THE TASK
When you reach the line containing "Cs2PbCl2At2, I4/mmm, -2%" in the records below, start copying exactly, and stop once you have copied the line containing "SnGeSi4, I-4m2, +3.6%".

↓

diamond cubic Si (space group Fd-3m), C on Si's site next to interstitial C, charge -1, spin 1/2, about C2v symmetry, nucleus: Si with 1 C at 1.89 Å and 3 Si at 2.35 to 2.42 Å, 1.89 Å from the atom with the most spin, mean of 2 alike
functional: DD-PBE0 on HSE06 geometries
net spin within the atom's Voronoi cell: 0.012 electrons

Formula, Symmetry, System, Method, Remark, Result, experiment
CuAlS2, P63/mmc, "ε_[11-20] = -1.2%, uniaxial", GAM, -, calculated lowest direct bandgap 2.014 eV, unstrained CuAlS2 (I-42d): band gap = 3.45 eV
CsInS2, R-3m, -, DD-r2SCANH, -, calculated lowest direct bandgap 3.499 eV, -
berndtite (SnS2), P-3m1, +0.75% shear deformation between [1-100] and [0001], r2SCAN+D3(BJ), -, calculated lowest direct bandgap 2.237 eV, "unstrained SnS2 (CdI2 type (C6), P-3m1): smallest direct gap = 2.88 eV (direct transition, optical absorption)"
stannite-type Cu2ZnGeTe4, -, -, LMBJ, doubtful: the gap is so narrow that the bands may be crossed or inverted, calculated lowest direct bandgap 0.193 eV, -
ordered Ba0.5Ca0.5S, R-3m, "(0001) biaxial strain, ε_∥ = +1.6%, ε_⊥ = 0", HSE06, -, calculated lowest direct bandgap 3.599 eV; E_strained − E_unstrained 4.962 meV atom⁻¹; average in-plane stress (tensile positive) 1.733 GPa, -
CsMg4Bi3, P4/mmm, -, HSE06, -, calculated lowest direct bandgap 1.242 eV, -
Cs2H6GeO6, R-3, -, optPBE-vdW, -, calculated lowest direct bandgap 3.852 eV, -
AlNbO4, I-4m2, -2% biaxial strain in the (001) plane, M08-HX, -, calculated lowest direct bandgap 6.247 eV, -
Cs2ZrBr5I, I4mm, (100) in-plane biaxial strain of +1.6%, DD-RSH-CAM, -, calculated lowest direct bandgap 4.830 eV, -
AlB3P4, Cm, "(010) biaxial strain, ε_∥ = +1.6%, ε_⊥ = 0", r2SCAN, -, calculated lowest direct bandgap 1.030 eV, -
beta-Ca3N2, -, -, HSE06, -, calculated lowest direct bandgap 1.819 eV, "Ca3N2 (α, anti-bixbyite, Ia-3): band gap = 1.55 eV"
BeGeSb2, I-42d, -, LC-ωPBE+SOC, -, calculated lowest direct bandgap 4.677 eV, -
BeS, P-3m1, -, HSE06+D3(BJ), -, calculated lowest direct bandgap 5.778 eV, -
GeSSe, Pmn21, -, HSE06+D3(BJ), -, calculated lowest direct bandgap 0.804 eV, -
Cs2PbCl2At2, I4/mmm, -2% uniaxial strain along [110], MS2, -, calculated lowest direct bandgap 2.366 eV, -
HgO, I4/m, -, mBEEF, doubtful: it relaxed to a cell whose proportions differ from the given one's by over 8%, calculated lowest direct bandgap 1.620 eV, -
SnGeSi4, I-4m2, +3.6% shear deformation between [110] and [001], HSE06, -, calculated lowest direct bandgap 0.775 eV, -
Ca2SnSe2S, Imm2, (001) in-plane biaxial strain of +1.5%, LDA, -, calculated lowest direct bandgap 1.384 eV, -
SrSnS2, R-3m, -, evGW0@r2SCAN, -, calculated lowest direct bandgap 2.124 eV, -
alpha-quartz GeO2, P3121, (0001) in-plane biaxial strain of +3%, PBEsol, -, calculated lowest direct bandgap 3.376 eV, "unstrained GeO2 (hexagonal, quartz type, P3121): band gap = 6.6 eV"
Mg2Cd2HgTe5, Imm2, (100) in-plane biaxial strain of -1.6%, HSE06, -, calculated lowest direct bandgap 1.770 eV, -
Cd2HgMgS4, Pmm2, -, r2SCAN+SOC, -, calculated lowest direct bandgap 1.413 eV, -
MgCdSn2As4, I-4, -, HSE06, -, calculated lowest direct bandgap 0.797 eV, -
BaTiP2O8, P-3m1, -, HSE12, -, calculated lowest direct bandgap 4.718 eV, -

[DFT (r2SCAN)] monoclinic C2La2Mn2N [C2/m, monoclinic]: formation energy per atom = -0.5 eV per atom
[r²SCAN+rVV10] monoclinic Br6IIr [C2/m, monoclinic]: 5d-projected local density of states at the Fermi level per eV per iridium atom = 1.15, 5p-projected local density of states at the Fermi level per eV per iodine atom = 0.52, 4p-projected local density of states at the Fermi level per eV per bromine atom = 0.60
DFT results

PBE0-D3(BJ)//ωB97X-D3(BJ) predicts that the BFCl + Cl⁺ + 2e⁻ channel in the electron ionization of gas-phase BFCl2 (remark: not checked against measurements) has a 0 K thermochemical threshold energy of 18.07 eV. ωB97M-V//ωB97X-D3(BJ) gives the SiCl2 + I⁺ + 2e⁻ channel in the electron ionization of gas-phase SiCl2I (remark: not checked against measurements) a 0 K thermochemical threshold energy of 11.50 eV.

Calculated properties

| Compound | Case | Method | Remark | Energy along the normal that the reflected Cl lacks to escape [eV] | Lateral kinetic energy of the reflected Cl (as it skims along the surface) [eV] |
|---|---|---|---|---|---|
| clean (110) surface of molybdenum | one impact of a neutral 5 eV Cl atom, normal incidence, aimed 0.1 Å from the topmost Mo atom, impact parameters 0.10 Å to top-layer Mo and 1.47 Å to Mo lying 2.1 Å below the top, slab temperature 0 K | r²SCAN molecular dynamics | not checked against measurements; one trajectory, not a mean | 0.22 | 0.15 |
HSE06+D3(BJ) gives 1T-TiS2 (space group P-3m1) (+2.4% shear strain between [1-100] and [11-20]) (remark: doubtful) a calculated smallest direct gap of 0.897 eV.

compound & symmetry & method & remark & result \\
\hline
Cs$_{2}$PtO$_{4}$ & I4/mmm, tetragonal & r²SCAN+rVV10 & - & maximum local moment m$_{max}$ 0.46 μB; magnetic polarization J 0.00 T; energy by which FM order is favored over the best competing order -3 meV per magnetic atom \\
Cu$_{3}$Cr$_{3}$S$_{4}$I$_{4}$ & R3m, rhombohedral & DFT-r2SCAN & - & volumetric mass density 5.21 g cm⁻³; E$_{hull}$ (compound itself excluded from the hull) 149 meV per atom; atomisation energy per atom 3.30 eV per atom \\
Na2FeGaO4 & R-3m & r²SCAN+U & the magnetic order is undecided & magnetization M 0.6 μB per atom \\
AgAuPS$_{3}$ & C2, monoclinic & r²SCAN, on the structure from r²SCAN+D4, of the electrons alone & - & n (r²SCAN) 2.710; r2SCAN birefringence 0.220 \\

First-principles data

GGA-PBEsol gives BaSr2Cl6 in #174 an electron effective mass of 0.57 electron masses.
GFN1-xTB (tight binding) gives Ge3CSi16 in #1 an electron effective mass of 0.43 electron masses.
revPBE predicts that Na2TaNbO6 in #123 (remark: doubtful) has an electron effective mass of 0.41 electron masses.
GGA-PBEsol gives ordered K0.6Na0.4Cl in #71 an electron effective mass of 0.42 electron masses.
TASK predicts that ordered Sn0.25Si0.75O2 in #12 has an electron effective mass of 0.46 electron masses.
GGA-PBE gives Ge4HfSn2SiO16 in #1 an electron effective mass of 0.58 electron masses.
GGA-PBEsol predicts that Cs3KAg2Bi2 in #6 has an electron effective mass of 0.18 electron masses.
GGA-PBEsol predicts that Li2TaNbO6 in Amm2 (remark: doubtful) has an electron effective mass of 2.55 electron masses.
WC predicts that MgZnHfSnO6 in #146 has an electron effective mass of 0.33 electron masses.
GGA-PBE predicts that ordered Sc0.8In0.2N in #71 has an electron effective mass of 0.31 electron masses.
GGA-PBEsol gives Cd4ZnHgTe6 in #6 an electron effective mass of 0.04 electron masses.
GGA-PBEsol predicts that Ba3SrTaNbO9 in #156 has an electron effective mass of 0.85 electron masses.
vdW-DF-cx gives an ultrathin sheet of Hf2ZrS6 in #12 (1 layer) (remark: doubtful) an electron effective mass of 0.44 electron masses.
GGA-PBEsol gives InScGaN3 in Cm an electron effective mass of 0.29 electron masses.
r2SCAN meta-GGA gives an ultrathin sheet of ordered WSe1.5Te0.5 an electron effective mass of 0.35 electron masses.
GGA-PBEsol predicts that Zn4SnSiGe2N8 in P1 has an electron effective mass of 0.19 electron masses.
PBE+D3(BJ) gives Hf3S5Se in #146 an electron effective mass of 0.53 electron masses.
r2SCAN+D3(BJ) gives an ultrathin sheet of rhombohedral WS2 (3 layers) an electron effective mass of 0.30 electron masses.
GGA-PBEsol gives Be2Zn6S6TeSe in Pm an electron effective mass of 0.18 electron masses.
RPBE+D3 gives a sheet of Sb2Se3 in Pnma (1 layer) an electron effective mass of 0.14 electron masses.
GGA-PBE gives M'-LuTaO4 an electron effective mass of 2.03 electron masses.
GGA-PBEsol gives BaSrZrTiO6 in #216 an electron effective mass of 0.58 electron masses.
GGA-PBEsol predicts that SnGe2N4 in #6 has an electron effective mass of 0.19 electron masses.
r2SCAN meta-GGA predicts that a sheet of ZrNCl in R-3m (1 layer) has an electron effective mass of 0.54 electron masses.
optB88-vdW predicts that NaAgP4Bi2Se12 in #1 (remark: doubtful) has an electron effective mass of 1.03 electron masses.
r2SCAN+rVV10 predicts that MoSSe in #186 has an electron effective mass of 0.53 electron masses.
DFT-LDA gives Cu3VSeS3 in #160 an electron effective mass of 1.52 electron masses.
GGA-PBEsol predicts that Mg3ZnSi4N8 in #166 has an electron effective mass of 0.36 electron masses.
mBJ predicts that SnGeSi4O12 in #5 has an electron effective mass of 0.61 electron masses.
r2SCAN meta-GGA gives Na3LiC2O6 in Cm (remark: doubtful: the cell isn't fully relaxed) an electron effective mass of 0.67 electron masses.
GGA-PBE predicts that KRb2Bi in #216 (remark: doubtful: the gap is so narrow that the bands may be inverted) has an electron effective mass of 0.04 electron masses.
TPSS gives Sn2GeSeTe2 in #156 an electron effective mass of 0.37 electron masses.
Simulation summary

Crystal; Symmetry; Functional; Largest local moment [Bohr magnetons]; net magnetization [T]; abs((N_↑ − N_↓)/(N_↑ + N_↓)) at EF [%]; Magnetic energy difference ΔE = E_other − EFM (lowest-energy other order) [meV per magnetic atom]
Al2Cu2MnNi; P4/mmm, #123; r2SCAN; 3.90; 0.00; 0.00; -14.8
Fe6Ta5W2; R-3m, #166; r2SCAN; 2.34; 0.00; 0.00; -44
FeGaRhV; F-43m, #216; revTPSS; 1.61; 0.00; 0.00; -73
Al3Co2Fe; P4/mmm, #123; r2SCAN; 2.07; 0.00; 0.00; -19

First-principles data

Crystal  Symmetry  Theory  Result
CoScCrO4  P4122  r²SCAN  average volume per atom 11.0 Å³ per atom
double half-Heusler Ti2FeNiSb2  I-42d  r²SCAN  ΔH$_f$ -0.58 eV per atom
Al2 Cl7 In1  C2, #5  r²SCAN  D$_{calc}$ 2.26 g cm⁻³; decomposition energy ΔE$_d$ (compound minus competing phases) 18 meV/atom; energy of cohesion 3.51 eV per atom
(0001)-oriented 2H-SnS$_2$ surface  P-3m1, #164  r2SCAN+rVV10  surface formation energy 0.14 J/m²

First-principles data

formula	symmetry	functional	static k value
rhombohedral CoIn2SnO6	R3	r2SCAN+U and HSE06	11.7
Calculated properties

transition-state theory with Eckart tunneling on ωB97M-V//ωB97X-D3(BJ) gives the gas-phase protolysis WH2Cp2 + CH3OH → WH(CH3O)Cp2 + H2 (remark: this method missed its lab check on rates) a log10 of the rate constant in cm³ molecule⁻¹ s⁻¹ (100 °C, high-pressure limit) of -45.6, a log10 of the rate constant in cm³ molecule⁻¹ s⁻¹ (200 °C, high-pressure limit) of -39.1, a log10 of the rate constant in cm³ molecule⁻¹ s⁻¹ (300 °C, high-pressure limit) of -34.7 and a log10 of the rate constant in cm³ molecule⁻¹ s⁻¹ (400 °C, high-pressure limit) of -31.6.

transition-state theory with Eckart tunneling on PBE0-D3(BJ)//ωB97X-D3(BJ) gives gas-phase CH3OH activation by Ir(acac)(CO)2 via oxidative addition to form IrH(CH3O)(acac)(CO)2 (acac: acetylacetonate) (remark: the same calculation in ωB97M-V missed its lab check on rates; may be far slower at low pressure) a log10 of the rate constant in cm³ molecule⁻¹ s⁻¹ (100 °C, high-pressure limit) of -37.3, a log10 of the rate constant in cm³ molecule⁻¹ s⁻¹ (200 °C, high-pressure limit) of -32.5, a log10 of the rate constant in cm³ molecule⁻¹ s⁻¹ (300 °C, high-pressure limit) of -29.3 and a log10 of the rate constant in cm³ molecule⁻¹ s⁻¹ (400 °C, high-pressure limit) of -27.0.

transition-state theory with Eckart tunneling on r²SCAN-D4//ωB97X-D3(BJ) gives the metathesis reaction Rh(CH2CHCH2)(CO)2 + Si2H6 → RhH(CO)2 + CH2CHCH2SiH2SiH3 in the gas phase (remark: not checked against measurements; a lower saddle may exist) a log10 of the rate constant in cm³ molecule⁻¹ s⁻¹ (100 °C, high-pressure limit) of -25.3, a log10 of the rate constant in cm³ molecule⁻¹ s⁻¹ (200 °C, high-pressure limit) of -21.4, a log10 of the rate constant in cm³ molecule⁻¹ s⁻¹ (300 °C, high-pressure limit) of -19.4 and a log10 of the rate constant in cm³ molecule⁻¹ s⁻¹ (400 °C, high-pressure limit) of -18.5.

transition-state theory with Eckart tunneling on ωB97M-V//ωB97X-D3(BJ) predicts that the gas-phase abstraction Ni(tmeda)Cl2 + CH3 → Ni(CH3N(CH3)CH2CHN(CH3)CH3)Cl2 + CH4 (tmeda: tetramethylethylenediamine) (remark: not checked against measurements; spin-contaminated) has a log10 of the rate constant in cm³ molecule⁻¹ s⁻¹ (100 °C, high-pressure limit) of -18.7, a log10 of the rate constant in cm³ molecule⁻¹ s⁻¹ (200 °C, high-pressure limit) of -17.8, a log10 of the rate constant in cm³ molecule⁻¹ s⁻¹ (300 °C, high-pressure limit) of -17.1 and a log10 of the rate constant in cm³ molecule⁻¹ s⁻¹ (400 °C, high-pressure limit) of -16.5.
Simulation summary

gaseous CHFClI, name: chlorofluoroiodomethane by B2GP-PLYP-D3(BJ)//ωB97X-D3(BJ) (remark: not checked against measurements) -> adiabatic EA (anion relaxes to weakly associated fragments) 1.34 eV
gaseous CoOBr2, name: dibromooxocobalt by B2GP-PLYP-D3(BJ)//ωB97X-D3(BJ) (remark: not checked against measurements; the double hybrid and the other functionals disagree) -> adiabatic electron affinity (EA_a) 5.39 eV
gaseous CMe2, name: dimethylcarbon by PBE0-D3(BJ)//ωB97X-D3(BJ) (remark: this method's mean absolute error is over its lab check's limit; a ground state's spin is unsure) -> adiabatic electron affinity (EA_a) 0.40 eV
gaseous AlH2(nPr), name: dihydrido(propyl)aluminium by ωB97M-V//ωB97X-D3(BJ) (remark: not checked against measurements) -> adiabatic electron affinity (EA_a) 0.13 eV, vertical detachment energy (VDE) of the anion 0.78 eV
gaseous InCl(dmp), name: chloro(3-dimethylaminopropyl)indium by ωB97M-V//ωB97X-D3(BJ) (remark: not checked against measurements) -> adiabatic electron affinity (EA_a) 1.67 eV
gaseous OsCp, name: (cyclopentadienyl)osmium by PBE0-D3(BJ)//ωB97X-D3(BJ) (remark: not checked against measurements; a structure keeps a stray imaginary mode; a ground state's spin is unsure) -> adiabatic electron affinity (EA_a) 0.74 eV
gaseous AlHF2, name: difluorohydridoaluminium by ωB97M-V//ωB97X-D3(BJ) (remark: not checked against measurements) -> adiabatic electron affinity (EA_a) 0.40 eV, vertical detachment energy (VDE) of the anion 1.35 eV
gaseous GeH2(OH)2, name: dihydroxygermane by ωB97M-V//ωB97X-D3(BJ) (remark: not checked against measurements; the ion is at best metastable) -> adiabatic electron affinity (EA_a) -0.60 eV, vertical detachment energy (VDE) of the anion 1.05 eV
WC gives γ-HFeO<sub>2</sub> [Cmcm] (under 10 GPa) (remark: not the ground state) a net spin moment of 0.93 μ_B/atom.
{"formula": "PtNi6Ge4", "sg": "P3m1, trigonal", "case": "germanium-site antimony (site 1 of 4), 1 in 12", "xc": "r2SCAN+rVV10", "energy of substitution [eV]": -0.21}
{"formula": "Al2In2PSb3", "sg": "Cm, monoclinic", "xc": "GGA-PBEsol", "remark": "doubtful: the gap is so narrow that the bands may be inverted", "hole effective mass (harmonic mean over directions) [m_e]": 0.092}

↑

YOUR SOLUTION
Cs2PbCl2At2, I4/mmm, -2% uniaxial strain along [110], MS2, -, calculated lowest direct bandgap 2.366 eV, -
HgO, I4/m, -, mBEEF, doubtful: it relaxed to a cell whose proportions differ from the given one's by over 8%, calculated lowest direct bandgap 1.620 eV, -
SnGeSi4, I-4m2, +3.6% shear deformation between [110] and [001], HSE06, -, calculated lowest direct bandgap 0.775 eV, -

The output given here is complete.